* WORK ITEM
Your reply should hold exactly the lines from the one that contains "NbLi3S4 | 3.12, 24.2" through the end of the data. Repeat them word for word.

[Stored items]
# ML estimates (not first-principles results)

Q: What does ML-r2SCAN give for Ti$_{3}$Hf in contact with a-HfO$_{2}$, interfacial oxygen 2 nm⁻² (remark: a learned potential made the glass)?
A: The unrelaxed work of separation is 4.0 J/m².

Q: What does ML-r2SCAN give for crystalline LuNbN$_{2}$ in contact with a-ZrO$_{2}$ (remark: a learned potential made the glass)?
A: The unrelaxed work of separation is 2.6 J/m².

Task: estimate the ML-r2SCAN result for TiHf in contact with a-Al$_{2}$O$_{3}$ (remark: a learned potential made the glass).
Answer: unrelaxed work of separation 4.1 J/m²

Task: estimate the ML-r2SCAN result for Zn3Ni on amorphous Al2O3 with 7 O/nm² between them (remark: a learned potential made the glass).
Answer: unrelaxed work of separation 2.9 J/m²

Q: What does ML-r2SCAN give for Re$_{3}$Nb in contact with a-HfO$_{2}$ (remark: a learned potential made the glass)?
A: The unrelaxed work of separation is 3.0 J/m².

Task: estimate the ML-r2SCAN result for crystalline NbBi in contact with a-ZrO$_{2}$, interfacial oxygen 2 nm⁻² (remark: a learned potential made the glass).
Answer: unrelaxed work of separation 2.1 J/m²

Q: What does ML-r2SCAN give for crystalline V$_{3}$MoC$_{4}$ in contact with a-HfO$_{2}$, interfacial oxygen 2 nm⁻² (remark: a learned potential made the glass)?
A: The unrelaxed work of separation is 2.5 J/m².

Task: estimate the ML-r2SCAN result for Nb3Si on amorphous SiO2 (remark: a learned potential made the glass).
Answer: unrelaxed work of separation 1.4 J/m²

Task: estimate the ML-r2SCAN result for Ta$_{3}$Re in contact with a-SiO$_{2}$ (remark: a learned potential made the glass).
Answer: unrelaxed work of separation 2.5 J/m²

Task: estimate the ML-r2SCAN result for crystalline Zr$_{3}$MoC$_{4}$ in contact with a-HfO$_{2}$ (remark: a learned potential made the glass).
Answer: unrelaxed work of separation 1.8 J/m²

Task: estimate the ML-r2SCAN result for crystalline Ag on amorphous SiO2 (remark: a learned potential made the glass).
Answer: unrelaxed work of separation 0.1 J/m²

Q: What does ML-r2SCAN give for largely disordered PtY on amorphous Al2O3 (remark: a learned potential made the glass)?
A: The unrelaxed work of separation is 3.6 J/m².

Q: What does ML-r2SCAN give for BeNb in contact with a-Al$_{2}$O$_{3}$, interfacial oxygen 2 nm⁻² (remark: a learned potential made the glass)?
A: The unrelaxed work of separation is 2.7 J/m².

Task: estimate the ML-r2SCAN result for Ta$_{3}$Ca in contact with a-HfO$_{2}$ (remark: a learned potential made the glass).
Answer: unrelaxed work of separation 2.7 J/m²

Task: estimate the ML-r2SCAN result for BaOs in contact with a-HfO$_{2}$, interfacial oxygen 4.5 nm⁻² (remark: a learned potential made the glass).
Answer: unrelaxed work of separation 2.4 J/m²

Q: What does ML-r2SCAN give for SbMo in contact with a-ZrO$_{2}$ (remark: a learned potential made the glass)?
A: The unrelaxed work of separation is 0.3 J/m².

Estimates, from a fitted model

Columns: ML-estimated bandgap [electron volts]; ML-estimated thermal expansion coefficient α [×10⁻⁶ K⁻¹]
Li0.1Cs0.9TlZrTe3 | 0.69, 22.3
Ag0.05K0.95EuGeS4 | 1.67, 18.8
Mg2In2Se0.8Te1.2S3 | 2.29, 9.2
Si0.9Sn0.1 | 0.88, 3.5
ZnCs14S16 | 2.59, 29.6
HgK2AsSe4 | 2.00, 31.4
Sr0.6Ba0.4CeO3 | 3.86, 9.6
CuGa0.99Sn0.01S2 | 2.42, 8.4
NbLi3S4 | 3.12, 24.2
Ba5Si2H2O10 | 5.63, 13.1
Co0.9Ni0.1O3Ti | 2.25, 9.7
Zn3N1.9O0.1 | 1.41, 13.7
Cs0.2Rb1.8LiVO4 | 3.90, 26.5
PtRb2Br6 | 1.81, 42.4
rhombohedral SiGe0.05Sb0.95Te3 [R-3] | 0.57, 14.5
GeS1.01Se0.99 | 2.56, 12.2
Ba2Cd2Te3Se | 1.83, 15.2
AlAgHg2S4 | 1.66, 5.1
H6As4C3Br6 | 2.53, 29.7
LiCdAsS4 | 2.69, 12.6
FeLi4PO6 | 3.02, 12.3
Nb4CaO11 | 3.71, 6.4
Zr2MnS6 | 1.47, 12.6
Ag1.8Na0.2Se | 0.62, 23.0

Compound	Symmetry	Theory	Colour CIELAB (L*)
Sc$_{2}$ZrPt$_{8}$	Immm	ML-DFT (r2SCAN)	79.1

* RESPONSE AREA
NbLi3S4 | 3.12, 24.2
Ba5Si2H2O10 | 5.63, 13.1
Co0.9Ni0.1O3Ti | 2.25, 9.7
Zn3N1.9O0.1 | 1.41, 13.7
Cs0.2Rb1.8LiVO4 | 3.90, 26.5
PtRb2Br6 | 1.81, 42.4
rhombohedral SiGe0.05Sb0.95Te3 [R-3] | 0.57, 14.5
GeS1.01Se0.99 | 2.56, 12.2
Ba2Cd2Te3Se | 1.83, 15.2
AlAgHg2S4 | 1.66, 5.1
H6As4C3Br6 | 2.53, 29.7
LiCdAsS4 | 2.69, 12.6
FeLi4PO6 | 3.02, 12.3
Nb4CaO11 | 3.71, 6.4
Zr2MnS6 | 1.47, 12.6
Ag1.8Na0.2Se | 0.62, 23.0

Compound	Symmetry	Theory	Colour CIELAB (L*)
Sc$_{2}$ZrPt$_{8}$	Immm	ML-DFT (r2SCAN)	79.1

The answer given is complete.